What the exercise asks: Only one stretch of the listing below is wanted. Begin at the line that has "band = 3030 cm-1", stop after the line that has "[HSE06 ΔSCF] a-Al2O3/β-Ga2O3(-201), Al", and repeat every line in between exactly.

□ □ □

First-principles data

RPBE at r2SCAN's lattice run on diamond cubic Si (Fd-3m, No. 227), defect pair of the Cl interstitial and substitutional S (Cl_i–S_Si), Cs-symmetric defect, net charge +1 finished: bond length Cl-Si (at the defect, 64-site cell, one k-point) = 2.083 Å, mean distance from S to 3 Si neighbours (for the defect's S, 64-site cell, one k-point) = 2.334 Å
r2SCAN+rVV10 run on α-cristobalite SiO2(101) surface with 4.9 Cl atoms per nm², surface Cl atom (bonded to Si; 0.4 Å below the surface's top heavy atom; one of 4 alike) finished: bond length Cl-Si = 2.02 Å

[a collision-limit estimate on ωB97M-V//PBE0-D3(BJ)] gas-phase reaction SiH2 → SiH + H (remark: not checked against measurements): log10 of an upper bound on the high-pressure rate constant in s⁻¹ (200 °C) = -19.6, log10 of an upper bound on the high-pressure rate constant in s⁻¹ (300 °C) = -13.4, log10 of an upper bound on the high-pressure rate constant in s⁻¹ (400 °C) = -9.0
[harmonic transition-state theory on optB88-vdW//rev-vdW-DF2] elementary step SiHCl2* → SiHCl* + Cl* on the Si-terminated (011) surface of MnP-type RhSi (axes b < a < c) (remark: the same calculation in rev-vdW-DF2 missed its lab check on barriers): log10 of the forward rate constant in s⁻¹ (200 °C) = 12.5, log10 of the forward rate constant in s⁻¹ (300 °C) = 12.5, log10 of the forward rate constant in s⁻¹ (400 °C) = 12.6, log10 of the backward rate constant in s⁻¹ (300 °C, per site at unit coverages) = 9.4
[HSE06 on r²SCAN geometries] a-In–Ga–Zn–O with cation ratio In:Ga:Zn = 2:1:1, O atom (bonded to 2 In and 1 Ga; 3.37 Å from the defect) at an O vacancy holding one H (charge +1; as H on metal; the missing O was bonded to 2 Ga and 1 Zn; nearest metals Ga at 1.8 Å, Zn at 1.9 Å, Ga at 2.6 Å, Ga at 2.7 Å and Ga at 3.7 Å) (remark: such values missed their lab check; a learned potential made the glass; the sign means little, as η is near 1): quadrupole coupling C_Q of ¹⁷O = 4.61 MHz
[B3LYP-D4/C-PCM] the aqueous cleavage of the Si-H bond of SiHF2-H by F⁻, 3 further explicit waters, etchant at 1 mol/L, associative path (remark: this method missed its lab check): Gibbs energy rise at 25 °C (between the two points that set ωB97M-V's barrier) = 96.7 kJ/mol
[RPBE//r²SCAN+rVV10] otherwise H-terminated 4H-SiC(0001) with bilayer steps, reaction H2O(g) → OH* + H* (dissociative adsorption; OH goes to the Si atom and H to the C atom) at an atom of a step's edge and a top atom bonded to it (bare C and bare Si), surface supercell of 2.62 nm² (remark: r2SCAN+rVV10 missed its lab check on barriers): activation barrier (from the adsorbed state) = 0.26 eV, transition-state energy (relative to the separated reactants) = -0.42 eV, reverse barrier = 2.88 eV
[r²SCAN] P21/c HfO2 with 6.25% of the cations replaced by Si, -3% biaxial strain relative to the polar phase's (111) plane, lowest-energy orientation for this phase, one Hf30Si2O64 SQS cell (remark: not checked against measurements; the monoclinic phase is strongly distorted): theoretical band gap (counting any defect levels) = 4.94 eV
[r²SCAN] B4C (No. 8), point defect Si_i: Bader charge of the Si atom (defect charge +4) = 2.94 e, Bader charge of the Si atom (defect charge +2) = 2.69 e, Bader charge of the Si atom (defect charge -1) = 2.67 e
[LAK on r²SCAN geometries] amorphous-phase InGaZnO4, Zn atom (bonded to 4 O; 2.44 Å from the defect) at interstitial H (charge -1; as a hydroxyl; nearest metals Zn at 2.3 Å, In at 2.4 Å, Zn at 2.4 Å, Zn at 2.5 Å and Zn at 2.8 Å) (remark: such values missed their lab check; a learned potential made the glass; it may ionize in a larger cell; metals trap two of the electrons, and in HSE06 such forms are almost never as stable as charge +1; includes a lasting rearrangement of the glass): quadrupole coupling C_Q of ⁶⁷Zn = 23.6 MHz
[transition-state theory on optB88-vdW//r²SCAN+rVV10] bare Ru(0001), reaction Ta(NtBu)(NMe2)3 → C10H26N4Ta* + H* (by C-H scission; Ta(NtBu)(NMe2)3 = (tert-butylimido)tris(dimethylamido)tantalum) at a full inhibitor layer of (dimethylamino)trimethylsilane (bound by SiMe3(NMe2) → SiC5H14N* + ½ H2; 1.9 per nm²), 1.57 nm² cell, gas at 10 Pa (remark: not checked against measurements; an unconfirmed saddle; the inhibitors move aside, over an unknown barrier; with estimated vibrations): Arrhenius activation energy of the reaction from the adsorbed state (250 °C) = 0.92 eV, log10 of the rate constant of the reaction from the adsorbed state in s⁻¹ (250 °C) = 0.0, log10 of the reverse rate constant in s⁻¹ (250 °C) = 7.5, log10 of the reaction probability per collision (250 °C) = -14.6
[r²SCAN+rVV10] amorphous SiBCN with 8% H (modelled as Si28B24N54C8H10), reaction Si-C + HBr → Si-Br + H-C of one molecule with one Si-C bond, at one 1.93 Å bond picked for a low transition state, with the attacked Si bonded to 3 N and 1 C, and the leaving C to 2 B and 2 Si at angles of 95°, 112° and 129° to the bond (remark: the glass is a bond-switching model; this glass's gap and easiest reactions may be those of defects): zero-point correction to the energy of the molecule beside the bond before it reacts (relative to the free gas and the empty glass) = 0.05 eV, zero-point correction to the transition-state energy (relative to the free gas and the empty glass) = -0.03 eV, zero-point correction to the reaction energy (from the free gas and the empty glass) = 0.15 eV
[r²SCAN+rVV10] clean Si(001)-(2×1) with a top layer of Ge, neutral As atom on Si's site, surface supercell of 2.36 nm²: mean length of the As atom's bonds to the host (in the second atomic layer) = 2.46 Å, mean length of the As atom's bonds to the host (in the third atomic layer (between the dimer rows)) = 2.44 Å, mean length of the As atom's bonds to the host (in the third atomic layer (under a dimer row)) = 2.40 Å, mean length of the As atom's bonds to the host (in the fourth atomic layer (between the dimer rows)) = 2.44 Å, mean length of the As atom's bonds to the host (in the fourth atomic layer (under a dimer row)) = 2.41 Å, mean length of the As atom's bonds to the host (in the sixth atomic layer) = 2.42 Å
[ωB97M-V/SMD//B3LYP-D4] the second intermediate in the aqueous cleavage of the Sc-O bond of Sc(OH)2(H2O)-OSc(OH)2(H2O) (a cluster model of Sc2O3) by HF2⁻, 3 further explicit waters, etchant at 1 mol/L, a path on which the metal first binds the new group; at this point: with the bond whole and a new group other than water on the metal: Sc-O Wiberg bond order (bond to the leaving group) = 0.41, intrinsic atomic orbital charge on the central Sc = 1.38 e, intrinsic atomic orbital charge on the leaving O = -0.87 e
[r²SCAN with semicore states] In-Ga-O in the amorphous phase (In:Ga at. ratio 2:1), O atom (bonded to 3 In and 1 Ga at 1.90 to 2.45 Å), quenched structure 2, no defects (remark: such values missed their lab check; a learned potential made the glass): quadrupole coupling C_Q of ¹⁷O = 1.63 MHz
[optB88-vdW//PBE0-D3(BJ)] the gas-phase reaction CH2CHCHCCCH2 → CH2CHCCCCH + H2 (remark: not checked against measurements): reaction enthalpy at 298 K = 145.7 kJ/mol
[r²SCAN+rVV10] F-terminated Si(100)-(2×1), one F per dimer atom, etch step (*Ge)SiF3 + *Ge-F → *Ge + *Ge + SiF4(g) (SiF4 leaving, with a neighbour's F; once the site has reacted with 2 F2; Ge in place of three of the site's Si neighbours), cell area 1.18 nm² (remark: this method missed its lab check on barriers): activation barrier = 0.58 eV, reverse barrier (from the adsorbed products) = 1.09 eV
[ωB97M-V//ωB97X-D3(BJ)] gas-phase dissociation CaMe⁺ → Ca⁺ + CH3 (remark: not checked against measurements): dissociation energy at 0 K = 2.16 eV
[PBE0-D3(BJ)//ωB97X-D3(BJ)] gaseous Ir(C5Me5)(CO), name: carbonyl(pentamethylcyclopentadienyl)iridium (remark: not checked against measurements; a ground state's spin is unsure): vertical ionization energy = 6.30 eV, adiabatic ionization energy = 6.12 eV, vertical electron affinity = 1.01 eV, adiabatic electron affinity = 1.29 eV
[CCSD(T)//ωB97X-D3(BJ)] electron-impact ion-pair formation from gas-phase OsBr3 giving OsBr2⁺ and Br⁻ (remark: not checked against measurements): thermochemical threshold energy at 0 K = 8.24 eV
[r²SCAN+rVV10] a-C:H (36 at.% H, C96H54), reaction C=C + HF → C(F)-CH of one molecule with one C=C bond, at one 1.37 Å bond picked for a low product, with the attacked C bonded to 1 H and 2 C, and the double bond's other C to 3 C at angles of 108° and 127° to the bond, with the molecule beside it, before it reacts (remark: the glass is a bond-switching model): distance from the attacked C to the double bond's other C = 1.37 Å, distance from the attacked C to the molecule's F = 3.47 Å, distance from the molecule's F to the transferred H = 0.95 Å, distance from the double bond's other C to the transferred H = 5.17 Å
[transition-state theory on optB88-vdW//r²SCAN+rVV10 (no better than guessing on published processes)] bare Cu(111) as against amorphous SiO2 with 4.1 × 10¹⁴ OH/cm², initial uptake of HfCl4 after the inhibitor methanesulfonic acid (100 Pa; a layer with a one-molecule gap in each cell wherever it stays), precursor partial pressure 10 Pa (remark: r2SCAN+rVV10 missed its lab check on sticking probabilities; first steps on ideal surfaces, not a film's selectivity; one patch of a glass that a learned potential made; the slab has a lower form; this approach missed its lab check on selectivity; uptake on Cu(111) is rough; uptake on SiO2 may be too low): log10 of the uptake rate on Cu(111) over that on SiO2 (150 °C) = 0.3, log10 of the uptake rate on Cu(111) over that on SiO2 (250 °C) = 0.9
[PBE0-D3(BJ)] gaseous AlMe2(dmp), dmp: 3-dimethylaminopropyl: dipole moment = 4.10 D, HOMO energy = -6.46 eV, theoretical HOMO-LUMO gap = 6.09 eV, zero-point energy = 630.6 kJ/mol, standard entropy at 298 K = 457 J/(mol K), harmonic wavenumber of the strongest infrared band = 3030 cm-1
[HSE06 ΔSCF] a-Al2O3/β-Ga2O3(-201), Al atom (bonded to 3 O at 1.79 to 1.86 Å and 1 Al at 2.63 Å; 1.6 Å from the defect's centre; 4.7 Å into the amorphous Al2O3 from the interface) at an O vacancy (charge 0; 5.4 Å into the amorphous Al2O3 from the interface) in a stack (remark: atoms' shifts narrowly missed their lab check; one small model of the interface; the glass has partly ordered; the frozen core made Al's shifts 12% off in test molecules): core-level Al 2p binding-energy shift (relative to the same atom without the defect) = -1.29 eV
[r²SCAN+rVV10] non-crystalline TiO2 with 4.1 surface OH groups per square nanometer, reaction [C6H5N]H* + Ru(EtCp)2 → [C6H5N]Ru(EtCp)* + EtCpH (Ru(EtCp)2 = bis(ethylcyclopentadienyl)ruthenium) at a full inhibitor layer of aniline (bound by aniline + OH* → C6H6N* + H2O; 2.7 per nm²), less one molecule per cell,, supercell area of 1.46 nm² (remark: not checked against measurements; one patch of a glass that a learned potential made): reaction energy (from the separated reactants to the adsorbed products) = 0.38 eV
[r²SCAN+rVV10//rev-vdW-DF2] HBr surface species on a Mo5Si3(110) slab with silicon termination (remark: the same calculation in rev-vdW-DF2 missed its lab check on binding energies): harmonic free energy of adsorption at 10 Pa (200 °C) = 0.68 eV, harmonic free energy of adsorption at 10 Pa (300 °C) = 0.89 eV, harmonic free energy of adsorption at 10 Pa (400 °C) = 1.09 eV
[transition-state theory on r²SCAN+rVV10] β-Si3N4(0001) with 6.0 OH and 6.0 NH per nm², reaction O-H* + Hf(NMe2)4 → O-Hf(NMe2)3* + HNMe2 (Hf(NMe2)4 = tetrakis(dimethylamido)hafnium) at a full inhibitor layer of bis(dimethylamino)dimethylsilane (bound by SiMe2(NMe2)2 + H* → SiC4H12N* + C2H7N; 2.0 per nm²), less one molecule per cell,, 1.50 nm² cell, gas at 10 Pa (remark: not checked against measurements; an unconfirmed saddle; the slab has a lower form; with estimated vibrations): log10 of the prefactor of the reaction from the adsorbed state in s⁻¹ (250 °C) = 11.1, log10 of the rate constant of the reaction from the adsorbed state in s⁻¹ (250 °C) = 11.6, log10 of the reverse rate constant in s⁻¹ (250 °C) = 8.6, log10 of the reaction probability per collision (250 °C) = 0.0
[r²SCAN+rVV10] H2S on bare, buckled-dimer Si0.5Ge0.5(100) with p(2×2) periodicity, molecular adsorbate, areal density 0.82 nm⁻² (remark: this method missed its lab check; one random arrangement of the alloy; at best metastable, as a reacted form is lower in r2SCAN+rVV10): adsorption energy (negative if bound) = -0.99 eV
[ωB97M-V//ωB97X-D3(BJ)] gas-phase dissociative electron attachment e⁻ + Ta(NtBu)(OH) → Ta(OH) + NtBu⁻ (remark: not checked against measurements; spin-contaminated): thermochemical threshold energy at 0 K = 5.68 eV
[HSE06 on r²SCAN+rVV10 geometries] non-polar orthorhombic (Pbcn) HfO2 with uncompensated vacancies on 1.56% of the O sites, no applied stress or strain, modeled with a Hf32O63 cell (remark: not checked against measurements): energy relative to the polar Pca21 phase = 14.1 meV per formula unit
[r²SCAN+rVV10] Al0.67Sc0.33N (wurtzite), Zn content 4.17% and Si content 4.17% of cation sites, σ = 0, single SQS configuration, Al28Sc16Si2Zn2N48: density = 3.507 g/cm³, effective polar phonon frequency (perpendicular to c) = 605 cm-1, effective polar phonon frequency (along c) = 488 cm-1
[r²SCAN + spin-orbit coupling] YPd2Si2 (I4/mmm) (remark: not checked against measurements): ballistic conductance per area (across the (001) plane) = 0.816 ×10¹⁵ S/m², ballistic conductance per area (across the (100) plane) = 0.557 ×10¹⁵ S/m², ballistic conductance per area (across the (110) plane) = 0.543 ×10¹⁵ S/m², ballistic conductance per area (across the (101) plane) = 0.619 ×10¹⁵ S/m², ballistic conductance per area (across the (111) plane) = 0.568 ×10¹⁵ S/m², ballistic conductance per area (mean over all planes) = 0.661 ×10¹⁵ S/m²
[r²SCAN + spin-orbit coupling + Boltzmann transport with a constant mean free path] Rh2As (Fm-3m), r2SCAN structure (remark: the same calculation in r2SCAN missed its lab check): apparent carrier density from the size of the mean Hall coefficient at 295 K = 2.25 ×10²² cm⁻³, Hall mobility at 295 K per nm of mean free path = 2.67 cm²/(V s)
[ωB97M(2)//PBE0-D3(BJ)] gas-phase reaction Ir(C5Me5)(chd) + NH3 → Ir(NH2)(chd) + C5Me5H, chd: 1,3-cyclohexadiene (remark: not checked against measurements; the saddle lies below the separated products; the barrier from the reactants' complex may be much higher): activation enthalpy at 298 K (one step, from separated reactants) = 186.8 kJ/mol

□ □ □

Written solution:
[PBE0-D3(BJ)] gaseous AlMe2(dmp), dmp: 3-dimethylaminopropyl: dipole moment = 4.10 D, HOMO energy = -6.46 eV, theoretical HOMO-LUMO gap = 6.09 eV, zero-point energy = 630.6 kJ/mol, standard entropy at 298 K = 457 J/(mol K), harmonic wavenumber of the strongest infrared band = 3030 cm-1
[HSE06 ΔSCF] a-Al2O3/β-Ga2O3(-201), Al atom (bonded to 3 O at 1.79 to 1.86 Å and 1 Al at 2.63 Å; 1.6 Å from the defect's centre; 4.7 Å into the amorphous Al2O3 from the interface) at an O vacancy (charge 0; 5.4 Å into the amorphous Al2O3 from the interface) in a stack (remark: atoms' shifts narrowly missed their lab check; one small model of the interface; the glass has partly ordered; the frozen core made Al's shifts 12% off in test molecules): core-level Al 2p binding-energy shift (relative to the same atom without the defect) = -1.29 eV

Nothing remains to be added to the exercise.